**Problem details**
Please print every record below exactly as it appears.

[Raw data]

Calculated properties

Crystal, Symmetry, Functional, Energy of formation [eV per atom]
LiNiMn2F7, Imma, r²SCAN+U, -2.7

Simulation summary

Y substituting for Ta in wolframite InTaO4 in P2/c (1 in 4) was studied in DFT-r2SCAN (remark: doubtful: two programs disagree under PBEsol), where its ΔE_sub equals 4.47 eV.

Within DFT-r2SCAN, a Lu_Yb center in Yb4As3 in I-43d, #220 (1 in 16) is found to have a ΔE_sub of -1.01 eV.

[/Raw data]

**Reply to the task**
Calculated properties

Crystal, Symmetry, Functional, Energy of formation [eV per atom]
LiNiMn2F7, Imma, r²SCAN+U, -2.7

Simulation summary

Y substituting for Ta in wolframite InTaO4 in P2/c (1 in 4) was studied in DFT-r2SCAN (remark: doubtful: two programs disagree under PBEsol), where its ΔE_sub equals 4.47 eV.

Within DFT-r2SCAN, a Lu_Yb center in Yb4As3 in I-43d, #220 (1 in 16) is found to have a ΔE_sub of -1.01 eV.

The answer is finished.